**Your assignment:** In the entries below, the lines from the one with "refractive index n (λ = 589 nm): 3.517" through the one with "theoretical smallest valence-to-conduction" are to be copied exactly; both ends count.

**Records to use:**
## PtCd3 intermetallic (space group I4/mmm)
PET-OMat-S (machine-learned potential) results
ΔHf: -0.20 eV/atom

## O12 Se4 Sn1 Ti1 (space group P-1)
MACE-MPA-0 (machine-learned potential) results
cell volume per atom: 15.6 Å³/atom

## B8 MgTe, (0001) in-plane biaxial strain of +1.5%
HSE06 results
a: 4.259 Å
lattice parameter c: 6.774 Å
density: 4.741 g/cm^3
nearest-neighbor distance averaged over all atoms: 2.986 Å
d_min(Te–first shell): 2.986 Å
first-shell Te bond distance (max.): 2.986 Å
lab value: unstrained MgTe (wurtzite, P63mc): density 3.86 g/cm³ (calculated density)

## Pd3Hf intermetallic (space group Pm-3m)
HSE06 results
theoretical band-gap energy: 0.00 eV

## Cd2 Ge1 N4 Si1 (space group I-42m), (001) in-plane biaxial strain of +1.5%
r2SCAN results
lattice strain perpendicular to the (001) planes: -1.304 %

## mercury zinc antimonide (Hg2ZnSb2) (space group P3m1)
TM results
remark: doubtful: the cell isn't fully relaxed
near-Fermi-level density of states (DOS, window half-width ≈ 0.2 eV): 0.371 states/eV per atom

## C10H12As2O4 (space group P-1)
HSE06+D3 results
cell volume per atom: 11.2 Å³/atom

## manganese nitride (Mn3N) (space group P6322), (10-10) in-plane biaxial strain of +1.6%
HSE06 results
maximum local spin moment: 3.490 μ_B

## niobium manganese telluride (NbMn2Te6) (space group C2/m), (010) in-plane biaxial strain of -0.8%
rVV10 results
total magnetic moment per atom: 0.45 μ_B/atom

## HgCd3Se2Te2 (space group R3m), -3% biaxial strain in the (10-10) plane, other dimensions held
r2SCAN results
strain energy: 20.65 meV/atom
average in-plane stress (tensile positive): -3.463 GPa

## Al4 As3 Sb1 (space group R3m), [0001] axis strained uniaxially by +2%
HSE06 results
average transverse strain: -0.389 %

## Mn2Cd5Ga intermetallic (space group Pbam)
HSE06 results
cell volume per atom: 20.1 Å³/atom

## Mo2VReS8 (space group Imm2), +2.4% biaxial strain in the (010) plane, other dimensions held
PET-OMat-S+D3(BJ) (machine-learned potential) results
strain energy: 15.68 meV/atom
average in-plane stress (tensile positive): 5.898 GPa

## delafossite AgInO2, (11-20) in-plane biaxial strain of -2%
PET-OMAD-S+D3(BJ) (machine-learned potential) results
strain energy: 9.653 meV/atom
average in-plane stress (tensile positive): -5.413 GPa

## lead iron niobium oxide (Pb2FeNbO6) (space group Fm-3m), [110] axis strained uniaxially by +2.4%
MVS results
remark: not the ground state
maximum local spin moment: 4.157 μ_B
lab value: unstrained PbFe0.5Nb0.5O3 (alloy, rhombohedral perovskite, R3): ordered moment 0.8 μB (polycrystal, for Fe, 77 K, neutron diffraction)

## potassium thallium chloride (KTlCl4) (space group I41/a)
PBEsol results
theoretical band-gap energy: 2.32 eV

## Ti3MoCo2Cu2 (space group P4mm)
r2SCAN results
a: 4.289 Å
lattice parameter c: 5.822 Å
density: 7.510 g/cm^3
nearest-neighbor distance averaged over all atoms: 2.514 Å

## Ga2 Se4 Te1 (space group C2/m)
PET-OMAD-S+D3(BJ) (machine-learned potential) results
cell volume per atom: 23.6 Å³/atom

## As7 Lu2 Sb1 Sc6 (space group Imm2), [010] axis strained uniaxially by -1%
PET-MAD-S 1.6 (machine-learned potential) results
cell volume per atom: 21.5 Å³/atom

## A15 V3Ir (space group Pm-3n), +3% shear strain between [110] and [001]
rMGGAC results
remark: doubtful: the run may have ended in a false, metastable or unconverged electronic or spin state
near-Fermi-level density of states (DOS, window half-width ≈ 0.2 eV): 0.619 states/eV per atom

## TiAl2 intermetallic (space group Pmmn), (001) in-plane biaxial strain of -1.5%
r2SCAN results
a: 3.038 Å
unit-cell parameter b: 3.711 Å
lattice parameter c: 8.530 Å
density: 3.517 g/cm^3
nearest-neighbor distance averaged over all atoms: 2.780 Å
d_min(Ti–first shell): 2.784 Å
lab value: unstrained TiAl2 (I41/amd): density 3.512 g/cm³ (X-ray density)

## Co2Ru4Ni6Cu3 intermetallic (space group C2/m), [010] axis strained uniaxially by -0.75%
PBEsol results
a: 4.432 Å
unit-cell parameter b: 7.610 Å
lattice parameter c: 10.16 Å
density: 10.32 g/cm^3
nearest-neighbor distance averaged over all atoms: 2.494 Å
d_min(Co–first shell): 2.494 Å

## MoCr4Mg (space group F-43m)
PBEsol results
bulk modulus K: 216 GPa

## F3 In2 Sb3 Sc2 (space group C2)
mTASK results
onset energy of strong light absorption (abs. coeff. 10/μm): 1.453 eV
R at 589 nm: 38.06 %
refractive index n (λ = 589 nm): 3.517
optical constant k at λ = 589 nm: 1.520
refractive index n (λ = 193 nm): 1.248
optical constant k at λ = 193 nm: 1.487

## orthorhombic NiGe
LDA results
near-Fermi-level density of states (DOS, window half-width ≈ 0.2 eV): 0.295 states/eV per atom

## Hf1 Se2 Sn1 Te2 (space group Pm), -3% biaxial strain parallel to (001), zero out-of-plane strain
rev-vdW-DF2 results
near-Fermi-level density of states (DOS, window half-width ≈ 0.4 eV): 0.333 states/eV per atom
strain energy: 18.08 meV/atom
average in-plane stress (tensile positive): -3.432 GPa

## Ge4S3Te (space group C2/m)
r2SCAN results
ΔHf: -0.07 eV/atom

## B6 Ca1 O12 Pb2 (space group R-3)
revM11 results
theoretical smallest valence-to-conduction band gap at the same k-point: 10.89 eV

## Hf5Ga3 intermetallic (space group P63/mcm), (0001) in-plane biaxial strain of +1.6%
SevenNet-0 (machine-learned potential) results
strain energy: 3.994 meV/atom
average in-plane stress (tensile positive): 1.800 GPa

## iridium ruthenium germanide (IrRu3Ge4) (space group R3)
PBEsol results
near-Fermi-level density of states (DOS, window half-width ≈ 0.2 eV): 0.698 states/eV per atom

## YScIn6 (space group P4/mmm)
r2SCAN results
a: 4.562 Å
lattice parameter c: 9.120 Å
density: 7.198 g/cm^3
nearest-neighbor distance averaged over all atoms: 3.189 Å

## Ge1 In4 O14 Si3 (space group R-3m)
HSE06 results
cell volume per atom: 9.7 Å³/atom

**Written response:**
refractive index n (λ = 589 nm): 3.517
optical constant k at λ = 589 nm: 1.520
refractive index n (λ = 193 nm): 1.248
optical constant k at λ = 193 nm: 1.487

## orthorhombic NiGe
LDA results
near-Fermi-level density of states (DOS, window half-width ≈ 0.2 eV): 0.295 states/eV per atom

## Hf1 Se2 Sn1 Te2 (space group Pm), -3% biaxial strain parallel to (001), zero out-of-plane strain
rev-vdW-DF2 results
near-Fermi-level density of states (DOS, window half-width ≈ 0.4 eV): 0.333 states/eV per atom
strain energy: 18.08 meV/atom
average in-plane stress (tensile positive): -3.432 GPa

## Ge4S3Te (space group C2/m)
r2SCAN results
ΔHf: -0.07 eV/atom

## B6 Ca1 O12 Pb2 (space group R-3)
revM11 results
theoretical smallest valence-to-conduction band gap at the same k-point: 10.89 eV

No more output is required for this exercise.